**TASK OBJECTIVE:**
Among the records that follow, find the line with "rutile RuO2(101)/tetragonal SrWO4(001), fit" and the line with "Fm-3m Au(111) on". Set down those lines and all lines between them exactly, without adding anything.
START EXERCISE INPUT
A fitted model's guesses for real and hypothetical materials (not calculations).

crystal & functional & remark & Φ_Bn [eV] \\
\hline
rutile RuO2(101)/tetragonal SrWO4(001), fit 2 & ML-r2SCAN+rVV10 with HSE06 band edges & this method failed a lab check & 2.6 \\
Fm-3m Au(111) on Fm-3m PbSe(110) & ML-r2SCAN+rVV10 with HSE06 band edges & this method failed a lab check & 0.0 \\
orthorhombic NbB(111)/rhombohedral KSmS2(0001) & ML-r2SCAN+rVV10 with HSE06 band edges & this method failed a lab check; 4f levels left out & 2.8 \\
cubic La(100)/tetragonal NiSi3P4(100) & ML-r2SCAN+rVV10 with HSE06 band edges & this method failed a lab check & 0.4 \\
cubic Sr3SnO(100)/aragonite-type LaBO3(100) & ML-r2SCAN+rVV10 with HSE06 band edges & this method failed a lab check & 1.9 \\
hexagonal Zr(10-11)/Fe3TaSe4(110) (P-43m) & ML-r2SCAN+rVV10 with HSE06 band edges & this method failed a lab check & 0.7 \\
trigonal Ag2F(01-11)/monoclinic HfSe3(001) & ML-r2SCAN+rVV10 with HSE06 band edges & this method failed a lab check & 0.1 \\
C40 TaGe2(0001)/tetragonal PbTiO3(100) & ML-r2SCAN+rVV10 with HSE06 band edges & this method failed a lab check & 0.5 \\
Fm-3m TiN(100) on Cmc21 K2Se3(110), fit 3 & ML-r2SCAN+rVV10 with HSE06 band edges & this method failed a lab check & 0.4 \\
fcc Pt(111)/orthorhombic RuAs2(010) & ML-r2SCAN+rVV10 with HSE06 band edges & this method failed a lab check & 0.0 \\
P4/mmm FePt(001) on R-3m GeSb2Te4(0001) & ML-r2SCAN+rVV10 with HSE06 band edges & this method failed a lab check & -0.1 \\
β-Mo2N(100)/cubic SiGe(110) & ML-r2SCAN+rVV10 with HSE06 band edges & this method failed a lab check & 0.9 \\
hexagonal Ru(10-11)/monoclinic Ga2O3(100) & ML-r2SCAN+rVV10 with HSE06 band edges & this method failed a lab check & 0.4 \\
cubic YPd3(100)/orthorhombic InOF(100) & ML-r2SCAN+rVV10 with HSE06 band edges & this method failed a lab check & -0.4 \\
hexagonal TaB2(10-11)/orthorhombic Pb3O4(110) & ML-r2SCAN+rVV10 with HSE06 band edges & this method failed a lab check & 0.3 \\
P63/mmc Ti2AlC(0001) on Fdd2 Au2O3(010), fit 2 & ML-r2SCAN+rVV10 with HSE06 band edges & this method failed a lab check & 1.3 \\
β-Ta2N(0001)/monoclinic Y2SiO5(20-1) & ML-r2SCAN+rVV10 with HSE06 band edges & this method failed a lab check & 1.9 \\
cubic ScAl3(110)/rock-salt KF(100) & ML-r2SCAN+rVV10 with HSE06 band edges & this method failed a lab check & 1.0 \\
hexagonal LaGa2(0001)/hexagonal BN(0001) & ML-r2SCAN+rVV10 with HSE06 band edges & this method failed a lab check & 1.0 \\
fcc Rh(110)/monoclinic Cu2GeSe3(010) & ML-r2SCAN+rVV10 with HSE06 band edges & this method failed a lab check & 0.0 \\
tetragonal Fe2B(101)/α-SnWO4(100) & ML-r2SCAN+rVV10 with HSE06 band edges & this method failed a lab check & 0.3 \\
Fm-3m ThSe(100) on P63mc AlN(0001)A, fit 3 & ML-r2SCAN+rVV10 with HSE06 band edges & this method failed a lab check & 2.1 \\
cubic CoSi2(111)/trigonal SrZn2As2(0001) & ML-r2SCAN+rVV10 with HSE06 band edges & this method failed a lab check & 0.6 \\
orthorhombic AuSn4(010)/orthorhombic Ag5SbS4(110) & ML-r2SCAN+rVV10 with HSE06 band edges & this method failed a lab check & 0.4 \\
cubic HfRu(111)/monoclinic La2Si2O7(001) & ML-r2SCAN+rVV10 with HSE06 band edges & this method failed a lab check & 2.6 \\
tetragonal Nb21S8(100)/fluorite CaF2(110) & ML-r2SCAN+rVV10 with HSE06 band edges & this method failed a lab check & 2.6 \\
P63/mcm Sc5Ge3(0001) on P42/mnm GeO2(100) & ML-r2SCAN+rVV10 with HSE06 band edges & this method failed a lab check & -0.1 \\
tetragonal TiAl(001)/tetragonal AgTaF6(001) & ML-r2SCAN+rVV10 with HSE06 band edges & this method failed a lab check & 0.8 \\
cubic TaN(100)/cubic BeSe(110) & ML-r2SCAN+rVV10 with HSE06 band edges & this method failed a lab check & 1.4 \\
cubic HfC(100)/orthorhombic YCuS2(100) & ML-r2SCAN+rVV10 with HSE06 band edges & this method failed a lab check & 1.2 \\
cubic CoSi2(111)/monoclinic La2Si2O7(011) & ML-r2SCAN+rVV10 with HSE06 band edges & this method failed a lab check & 4.3 \\
cubic ZrMo2(111)/cubic SrTiO3(100) & ML-r2SCAN+rVV10 with HSE06 band edges & this method failed a lab check & 0.2 \\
END EXERCISE INPUT
**RESPONSE TO THIS TASK:**
rutile RuO2(101)/tetragonal SrWO4(001), fit 2 & ML-r2SCAN+rVV10 with HSE06 band edges & this method failed a lab check & 2.6 \\
Fm-3m Au(111) on Fm-3m PbSe(110) & ML-r2SCAN+rVV10 with HSE06 band edges & this method failed a lab check & 0.0 \\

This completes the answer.